**What is required**: Write out exactly the lines that run from the one containing "[DFT (r2SCAN)] Ba2Pd3Si5" to the end of the entries below, with both end lines included.

**Material shown**:
== Segment start ==

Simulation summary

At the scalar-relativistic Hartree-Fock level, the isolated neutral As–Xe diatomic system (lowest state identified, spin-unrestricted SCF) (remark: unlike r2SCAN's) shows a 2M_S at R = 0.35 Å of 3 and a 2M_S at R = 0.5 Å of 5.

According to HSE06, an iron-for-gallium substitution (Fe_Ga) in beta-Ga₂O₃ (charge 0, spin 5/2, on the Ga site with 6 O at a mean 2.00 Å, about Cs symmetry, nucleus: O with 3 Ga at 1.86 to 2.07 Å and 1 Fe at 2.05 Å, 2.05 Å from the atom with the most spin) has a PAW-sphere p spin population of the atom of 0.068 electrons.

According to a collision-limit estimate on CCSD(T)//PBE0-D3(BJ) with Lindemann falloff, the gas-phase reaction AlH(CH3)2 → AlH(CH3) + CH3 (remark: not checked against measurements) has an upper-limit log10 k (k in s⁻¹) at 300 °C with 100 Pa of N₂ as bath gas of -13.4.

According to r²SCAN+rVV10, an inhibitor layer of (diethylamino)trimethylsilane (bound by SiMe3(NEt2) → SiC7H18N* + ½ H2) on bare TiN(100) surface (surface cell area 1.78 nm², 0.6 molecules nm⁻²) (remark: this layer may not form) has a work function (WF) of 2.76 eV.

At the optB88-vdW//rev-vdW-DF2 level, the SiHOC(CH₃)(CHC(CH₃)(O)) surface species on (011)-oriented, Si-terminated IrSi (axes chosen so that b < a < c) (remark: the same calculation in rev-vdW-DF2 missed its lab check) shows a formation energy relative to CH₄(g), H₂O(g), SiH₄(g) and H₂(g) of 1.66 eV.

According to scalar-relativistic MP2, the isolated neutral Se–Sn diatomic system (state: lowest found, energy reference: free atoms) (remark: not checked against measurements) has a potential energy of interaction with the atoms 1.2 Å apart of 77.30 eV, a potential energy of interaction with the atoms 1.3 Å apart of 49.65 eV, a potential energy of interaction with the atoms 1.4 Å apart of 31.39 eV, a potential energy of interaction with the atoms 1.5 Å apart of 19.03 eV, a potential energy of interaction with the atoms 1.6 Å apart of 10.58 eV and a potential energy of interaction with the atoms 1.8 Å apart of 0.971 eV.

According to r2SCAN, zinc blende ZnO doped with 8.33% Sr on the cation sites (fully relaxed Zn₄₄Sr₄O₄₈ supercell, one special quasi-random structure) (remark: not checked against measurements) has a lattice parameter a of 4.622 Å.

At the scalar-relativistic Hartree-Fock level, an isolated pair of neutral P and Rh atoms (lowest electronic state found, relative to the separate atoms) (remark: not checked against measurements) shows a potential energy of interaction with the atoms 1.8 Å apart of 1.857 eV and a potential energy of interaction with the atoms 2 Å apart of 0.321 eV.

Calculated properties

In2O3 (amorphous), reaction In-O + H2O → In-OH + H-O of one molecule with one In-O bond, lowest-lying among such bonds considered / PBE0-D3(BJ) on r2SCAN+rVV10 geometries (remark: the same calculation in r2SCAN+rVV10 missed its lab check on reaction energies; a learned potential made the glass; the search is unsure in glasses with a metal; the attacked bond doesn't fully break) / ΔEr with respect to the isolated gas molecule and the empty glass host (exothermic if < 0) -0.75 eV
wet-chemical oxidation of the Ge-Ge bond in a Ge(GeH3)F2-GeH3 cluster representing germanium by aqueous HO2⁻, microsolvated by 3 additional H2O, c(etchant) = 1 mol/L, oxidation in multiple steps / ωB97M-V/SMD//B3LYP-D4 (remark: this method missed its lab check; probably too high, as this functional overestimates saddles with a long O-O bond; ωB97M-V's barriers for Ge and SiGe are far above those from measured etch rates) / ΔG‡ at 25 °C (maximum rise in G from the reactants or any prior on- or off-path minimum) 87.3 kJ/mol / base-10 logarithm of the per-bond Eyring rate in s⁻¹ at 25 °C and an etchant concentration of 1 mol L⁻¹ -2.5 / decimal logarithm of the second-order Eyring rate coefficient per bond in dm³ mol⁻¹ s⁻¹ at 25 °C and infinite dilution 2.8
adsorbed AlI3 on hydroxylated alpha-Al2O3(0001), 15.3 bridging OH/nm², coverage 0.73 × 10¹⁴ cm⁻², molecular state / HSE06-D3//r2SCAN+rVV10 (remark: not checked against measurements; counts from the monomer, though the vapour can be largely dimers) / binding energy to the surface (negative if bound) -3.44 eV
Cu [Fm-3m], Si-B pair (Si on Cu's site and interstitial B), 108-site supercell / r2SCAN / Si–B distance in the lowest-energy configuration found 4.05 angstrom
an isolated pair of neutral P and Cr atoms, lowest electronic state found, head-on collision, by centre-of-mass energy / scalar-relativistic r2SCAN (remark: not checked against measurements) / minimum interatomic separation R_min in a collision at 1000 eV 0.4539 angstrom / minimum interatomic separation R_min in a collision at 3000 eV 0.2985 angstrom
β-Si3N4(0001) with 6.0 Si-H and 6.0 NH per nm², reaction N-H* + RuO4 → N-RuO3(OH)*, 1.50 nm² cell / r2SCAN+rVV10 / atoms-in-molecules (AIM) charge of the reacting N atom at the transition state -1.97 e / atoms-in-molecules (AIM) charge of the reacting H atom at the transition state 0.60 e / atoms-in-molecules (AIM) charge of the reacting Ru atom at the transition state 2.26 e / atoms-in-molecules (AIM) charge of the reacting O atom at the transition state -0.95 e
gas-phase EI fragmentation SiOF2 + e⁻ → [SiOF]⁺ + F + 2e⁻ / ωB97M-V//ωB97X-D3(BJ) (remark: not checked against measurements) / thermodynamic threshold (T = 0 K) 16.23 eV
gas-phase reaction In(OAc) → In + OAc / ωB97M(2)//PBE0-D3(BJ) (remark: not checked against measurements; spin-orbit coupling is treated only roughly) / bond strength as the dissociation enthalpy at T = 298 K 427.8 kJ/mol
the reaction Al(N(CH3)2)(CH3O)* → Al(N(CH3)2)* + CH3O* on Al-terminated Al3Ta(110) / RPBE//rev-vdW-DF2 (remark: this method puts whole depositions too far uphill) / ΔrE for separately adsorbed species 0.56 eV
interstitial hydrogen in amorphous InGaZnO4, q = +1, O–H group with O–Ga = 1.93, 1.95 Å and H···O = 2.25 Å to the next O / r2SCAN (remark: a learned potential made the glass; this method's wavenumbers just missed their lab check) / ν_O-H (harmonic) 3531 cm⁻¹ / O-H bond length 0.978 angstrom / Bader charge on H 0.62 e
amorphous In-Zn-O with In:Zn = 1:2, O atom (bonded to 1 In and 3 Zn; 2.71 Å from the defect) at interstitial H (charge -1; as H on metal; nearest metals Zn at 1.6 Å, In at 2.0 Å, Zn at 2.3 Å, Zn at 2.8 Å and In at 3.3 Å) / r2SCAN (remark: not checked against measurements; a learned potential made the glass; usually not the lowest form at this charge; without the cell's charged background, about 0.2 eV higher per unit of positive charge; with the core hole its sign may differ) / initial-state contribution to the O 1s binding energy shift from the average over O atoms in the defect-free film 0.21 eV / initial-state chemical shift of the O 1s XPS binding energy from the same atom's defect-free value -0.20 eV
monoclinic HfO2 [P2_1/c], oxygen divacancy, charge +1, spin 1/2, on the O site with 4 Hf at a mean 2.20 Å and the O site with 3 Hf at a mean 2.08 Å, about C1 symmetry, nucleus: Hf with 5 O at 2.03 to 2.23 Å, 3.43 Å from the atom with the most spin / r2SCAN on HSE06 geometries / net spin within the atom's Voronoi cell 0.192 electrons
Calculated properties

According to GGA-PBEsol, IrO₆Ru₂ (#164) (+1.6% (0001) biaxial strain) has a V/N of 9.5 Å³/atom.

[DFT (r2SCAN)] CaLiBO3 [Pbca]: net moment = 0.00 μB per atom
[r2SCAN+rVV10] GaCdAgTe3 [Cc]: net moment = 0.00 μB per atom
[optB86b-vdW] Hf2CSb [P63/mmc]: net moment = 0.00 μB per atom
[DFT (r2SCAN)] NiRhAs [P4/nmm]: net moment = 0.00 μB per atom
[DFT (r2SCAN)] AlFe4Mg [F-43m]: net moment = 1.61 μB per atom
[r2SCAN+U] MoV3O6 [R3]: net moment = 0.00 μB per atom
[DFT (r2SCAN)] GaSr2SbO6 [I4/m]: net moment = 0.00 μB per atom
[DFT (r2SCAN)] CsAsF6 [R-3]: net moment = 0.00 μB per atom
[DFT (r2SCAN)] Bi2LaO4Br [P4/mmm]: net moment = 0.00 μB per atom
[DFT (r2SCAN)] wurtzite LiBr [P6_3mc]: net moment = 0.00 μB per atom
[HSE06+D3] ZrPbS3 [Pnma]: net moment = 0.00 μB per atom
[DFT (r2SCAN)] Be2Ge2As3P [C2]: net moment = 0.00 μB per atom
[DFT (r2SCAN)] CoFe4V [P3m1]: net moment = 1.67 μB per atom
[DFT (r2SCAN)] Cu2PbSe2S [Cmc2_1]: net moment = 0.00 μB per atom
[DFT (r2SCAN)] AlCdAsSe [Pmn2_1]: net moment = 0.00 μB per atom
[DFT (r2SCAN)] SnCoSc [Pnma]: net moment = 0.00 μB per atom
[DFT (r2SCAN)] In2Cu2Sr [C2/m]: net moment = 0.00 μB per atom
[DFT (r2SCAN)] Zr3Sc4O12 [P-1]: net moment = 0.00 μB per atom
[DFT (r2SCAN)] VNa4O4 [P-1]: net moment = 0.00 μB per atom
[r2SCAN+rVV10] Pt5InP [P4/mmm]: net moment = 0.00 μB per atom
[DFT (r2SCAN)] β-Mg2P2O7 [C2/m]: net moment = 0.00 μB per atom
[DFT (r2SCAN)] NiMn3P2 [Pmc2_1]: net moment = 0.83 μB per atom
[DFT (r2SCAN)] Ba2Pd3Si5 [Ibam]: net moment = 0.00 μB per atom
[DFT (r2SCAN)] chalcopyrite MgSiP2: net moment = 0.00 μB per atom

== Segment end ==

**Output of the task**:
[DFT (r2SCAN)] Ba2Pd3Si5 [Ibam]: net moment = 0.00 μB per atom
[DFT (r2SCAN)] chalcopyrite MgSiP2: net moment = 0.00 μB per atom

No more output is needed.